Problem to work on
Keep only the lines of the data below that contain "When", and copy them.

(Dataset entries)
···

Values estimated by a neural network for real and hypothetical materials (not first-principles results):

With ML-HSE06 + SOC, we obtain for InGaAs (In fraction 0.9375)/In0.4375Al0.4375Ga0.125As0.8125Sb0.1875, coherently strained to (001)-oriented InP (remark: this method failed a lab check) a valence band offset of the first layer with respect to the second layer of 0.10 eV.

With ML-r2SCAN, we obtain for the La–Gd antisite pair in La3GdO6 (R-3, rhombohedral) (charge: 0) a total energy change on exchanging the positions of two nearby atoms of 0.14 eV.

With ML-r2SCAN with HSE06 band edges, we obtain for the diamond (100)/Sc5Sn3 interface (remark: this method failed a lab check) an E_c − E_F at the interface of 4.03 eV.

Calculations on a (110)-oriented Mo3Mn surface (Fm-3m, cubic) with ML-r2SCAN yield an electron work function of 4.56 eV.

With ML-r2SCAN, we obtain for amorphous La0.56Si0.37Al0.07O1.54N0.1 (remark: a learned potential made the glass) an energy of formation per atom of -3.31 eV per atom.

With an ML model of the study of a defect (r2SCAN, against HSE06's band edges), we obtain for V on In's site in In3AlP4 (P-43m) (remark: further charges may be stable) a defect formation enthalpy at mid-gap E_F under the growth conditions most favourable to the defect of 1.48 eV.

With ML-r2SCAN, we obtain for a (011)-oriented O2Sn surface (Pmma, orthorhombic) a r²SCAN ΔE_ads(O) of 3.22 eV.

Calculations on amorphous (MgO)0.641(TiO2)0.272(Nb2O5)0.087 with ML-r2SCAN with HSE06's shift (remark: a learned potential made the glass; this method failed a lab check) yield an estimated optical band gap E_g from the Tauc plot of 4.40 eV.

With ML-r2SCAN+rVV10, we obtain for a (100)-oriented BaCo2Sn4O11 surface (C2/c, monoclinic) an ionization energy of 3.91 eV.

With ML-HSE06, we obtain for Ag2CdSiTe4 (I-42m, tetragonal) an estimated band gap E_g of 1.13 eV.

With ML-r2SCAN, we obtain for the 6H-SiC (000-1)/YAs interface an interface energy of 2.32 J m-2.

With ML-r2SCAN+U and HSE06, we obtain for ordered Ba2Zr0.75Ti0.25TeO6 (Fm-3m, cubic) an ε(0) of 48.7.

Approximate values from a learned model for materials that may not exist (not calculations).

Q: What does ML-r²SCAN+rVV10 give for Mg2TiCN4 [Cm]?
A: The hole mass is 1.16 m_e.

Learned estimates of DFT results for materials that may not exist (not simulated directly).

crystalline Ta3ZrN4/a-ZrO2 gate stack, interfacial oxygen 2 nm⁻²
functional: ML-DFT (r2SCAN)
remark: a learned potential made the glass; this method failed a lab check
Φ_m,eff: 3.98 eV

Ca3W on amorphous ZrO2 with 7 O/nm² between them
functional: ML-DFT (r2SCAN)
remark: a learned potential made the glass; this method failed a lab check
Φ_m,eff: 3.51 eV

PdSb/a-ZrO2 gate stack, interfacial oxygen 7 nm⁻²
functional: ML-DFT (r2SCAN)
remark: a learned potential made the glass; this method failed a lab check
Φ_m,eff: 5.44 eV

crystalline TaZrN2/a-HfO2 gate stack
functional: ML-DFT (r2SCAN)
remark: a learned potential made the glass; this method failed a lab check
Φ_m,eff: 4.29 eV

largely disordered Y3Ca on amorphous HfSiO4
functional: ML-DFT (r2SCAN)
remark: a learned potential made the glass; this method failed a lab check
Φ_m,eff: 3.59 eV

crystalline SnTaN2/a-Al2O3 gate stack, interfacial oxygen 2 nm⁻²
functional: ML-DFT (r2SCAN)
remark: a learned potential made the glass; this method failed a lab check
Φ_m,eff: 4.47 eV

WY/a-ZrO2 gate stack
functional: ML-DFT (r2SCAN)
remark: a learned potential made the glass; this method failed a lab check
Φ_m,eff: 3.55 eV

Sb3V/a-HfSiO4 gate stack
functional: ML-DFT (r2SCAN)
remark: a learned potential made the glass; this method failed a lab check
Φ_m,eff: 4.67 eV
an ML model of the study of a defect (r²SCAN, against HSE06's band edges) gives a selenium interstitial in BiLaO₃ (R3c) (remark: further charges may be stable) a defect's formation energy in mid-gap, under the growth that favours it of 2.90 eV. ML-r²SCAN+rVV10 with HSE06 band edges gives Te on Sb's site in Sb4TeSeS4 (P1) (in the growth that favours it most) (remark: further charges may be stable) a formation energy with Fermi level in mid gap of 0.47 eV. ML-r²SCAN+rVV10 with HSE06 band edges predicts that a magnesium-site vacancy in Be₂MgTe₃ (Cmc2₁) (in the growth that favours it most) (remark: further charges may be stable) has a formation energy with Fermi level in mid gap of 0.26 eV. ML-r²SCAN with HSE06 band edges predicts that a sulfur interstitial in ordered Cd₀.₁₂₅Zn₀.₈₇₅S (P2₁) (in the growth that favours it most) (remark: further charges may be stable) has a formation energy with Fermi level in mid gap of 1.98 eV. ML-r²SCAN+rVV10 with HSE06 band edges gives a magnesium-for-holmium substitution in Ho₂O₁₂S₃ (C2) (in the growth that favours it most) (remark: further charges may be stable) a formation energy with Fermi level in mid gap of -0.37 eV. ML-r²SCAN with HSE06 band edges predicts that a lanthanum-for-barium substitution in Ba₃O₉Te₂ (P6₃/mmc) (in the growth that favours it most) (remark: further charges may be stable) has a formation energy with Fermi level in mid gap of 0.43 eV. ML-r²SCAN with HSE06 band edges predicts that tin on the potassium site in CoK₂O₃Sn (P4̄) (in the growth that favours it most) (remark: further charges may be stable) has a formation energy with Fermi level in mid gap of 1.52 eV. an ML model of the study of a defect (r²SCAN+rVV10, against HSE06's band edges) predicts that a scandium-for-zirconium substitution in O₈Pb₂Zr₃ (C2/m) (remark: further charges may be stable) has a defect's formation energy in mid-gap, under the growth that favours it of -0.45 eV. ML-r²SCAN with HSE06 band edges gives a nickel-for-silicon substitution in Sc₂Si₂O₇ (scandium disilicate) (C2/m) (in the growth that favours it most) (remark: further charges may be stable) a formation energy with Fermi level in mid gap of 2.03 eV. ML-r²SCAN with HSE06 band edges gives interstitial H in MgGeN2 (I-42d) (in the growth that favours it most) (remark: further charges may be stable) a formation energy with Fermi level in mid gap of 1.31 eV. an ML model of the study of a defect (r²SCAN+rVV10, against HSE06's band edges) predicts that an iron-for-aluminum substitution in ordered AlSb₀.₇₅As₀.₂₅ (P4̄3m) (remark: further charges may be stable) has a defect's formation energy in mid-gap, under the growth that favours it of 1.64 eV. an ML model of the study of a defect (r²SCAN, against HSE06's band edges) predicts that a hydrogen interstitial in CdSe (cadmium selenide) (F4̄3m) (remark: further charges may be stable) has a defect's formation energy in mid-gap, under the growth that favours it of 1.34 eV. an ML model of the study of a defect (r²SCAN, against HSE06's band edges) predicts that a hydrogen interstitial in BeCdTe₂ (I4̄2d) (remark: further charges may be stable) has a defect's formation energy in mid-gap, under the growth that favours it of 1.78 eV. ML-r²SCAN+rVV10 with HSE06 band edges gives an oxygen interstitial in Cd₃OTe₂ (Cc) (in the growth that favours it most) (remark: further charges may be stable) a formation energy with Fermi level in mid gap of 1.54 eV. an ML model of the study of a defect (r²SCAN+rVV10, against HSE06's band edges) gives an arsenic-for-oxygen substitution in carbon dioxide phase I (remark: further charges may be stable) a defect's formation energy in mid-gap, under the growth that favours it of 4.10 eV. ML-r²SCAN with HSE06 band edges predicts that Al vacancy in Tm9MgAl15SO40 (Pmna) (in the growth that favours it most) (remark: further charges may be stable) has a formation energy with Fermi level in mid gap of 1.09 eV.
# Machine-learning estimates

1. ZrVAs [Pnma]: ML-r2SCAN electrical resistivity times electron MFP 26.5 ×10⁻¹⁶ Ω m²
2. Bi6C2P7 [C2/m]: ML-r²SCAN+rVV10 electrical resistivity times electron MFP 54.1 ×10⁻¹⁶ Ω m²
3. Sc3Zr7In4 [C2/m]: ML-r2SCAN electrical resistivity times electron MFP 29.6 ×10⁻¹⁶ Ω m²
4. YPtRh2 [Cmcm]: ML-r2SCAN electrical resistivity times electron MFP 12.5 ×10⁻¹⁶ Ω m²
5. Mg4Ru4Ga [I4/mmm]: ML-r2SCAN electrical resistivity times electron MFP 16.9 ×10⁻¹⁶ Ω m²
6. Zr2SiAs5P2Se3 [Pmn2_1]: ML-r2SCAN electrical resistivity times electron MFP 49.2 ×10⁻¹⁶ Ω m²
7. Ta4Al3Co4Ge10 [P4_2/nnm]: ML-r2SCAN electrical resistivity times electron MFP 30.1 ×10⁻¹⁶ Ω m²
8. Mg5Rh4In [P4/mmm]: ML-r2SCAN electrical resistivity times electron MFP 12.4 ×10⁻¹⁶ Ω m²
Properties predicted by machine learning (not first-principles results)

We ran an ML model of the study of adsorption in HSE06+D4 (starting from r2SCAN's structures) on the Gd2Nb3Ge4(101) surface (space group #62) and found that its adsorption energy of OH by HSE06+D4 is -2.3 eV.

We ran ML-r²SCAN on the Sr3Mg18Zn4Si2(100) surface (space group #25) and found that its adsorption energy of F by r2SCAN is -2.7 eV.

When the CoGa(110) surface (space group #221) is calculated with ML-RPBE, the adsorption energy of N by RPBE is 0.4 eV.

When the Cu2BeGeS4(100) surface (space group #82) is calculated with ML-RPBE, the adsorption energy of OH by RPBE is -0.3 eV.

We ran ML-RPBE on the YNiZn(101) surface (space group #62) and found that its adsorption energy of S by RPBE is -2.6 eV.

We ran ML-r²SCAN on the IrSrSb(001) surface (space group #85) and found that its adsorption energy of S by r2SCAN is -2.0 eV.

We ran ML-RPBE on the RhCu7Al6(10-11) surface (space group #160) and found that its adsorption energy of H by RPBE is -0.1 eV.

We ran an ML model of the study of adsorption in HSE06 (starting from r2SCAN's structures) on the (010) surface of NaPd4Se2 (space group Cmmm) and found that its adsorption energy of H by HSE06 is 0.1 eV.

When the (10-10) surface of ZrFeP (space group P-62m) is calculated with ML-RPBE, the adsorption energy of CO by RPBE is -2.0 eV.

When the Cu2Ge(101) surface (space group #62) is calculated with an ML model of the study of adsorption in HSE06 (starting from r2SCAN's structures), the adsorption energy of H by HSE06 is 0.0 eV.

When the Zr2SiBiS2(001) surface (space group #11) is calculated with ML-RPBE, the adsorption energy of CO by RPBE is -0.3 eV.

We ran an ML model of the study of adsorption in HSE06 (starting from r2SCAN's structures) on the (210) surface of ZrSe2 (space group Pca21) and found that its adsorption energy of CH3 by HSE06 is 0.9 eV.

···

Response to this task
When the CoGa(110) surface (space group #221) is calculated with ML-RPBE, the adsorption energy of N by RPBE is 0.4 eV.
When the Cu2BeGeS4(100) surface (space group #82) is calculated with ML-RPBE, the adsorption energy of OH by RPBE is -0.3 eV.
When the (10-10) surface of ZrFeP (space group P-62m) is calculated with ML-RPBE, the adsorption energy of CO by RPBE is -2.0 eV.
When the Cu2Ge(101) surface (space group #62) is calculated with an ML model of the study of adsorption in HSE06 (starting from r2SCAN's structures), the adsorption energy of H by HSE06 is 0.0 eV.
When the Zr2SiBiS2(001) surface (space group #11) is calculated with ML-RPBE, the adsorption energy of CO by RPBE is -0.3 eV.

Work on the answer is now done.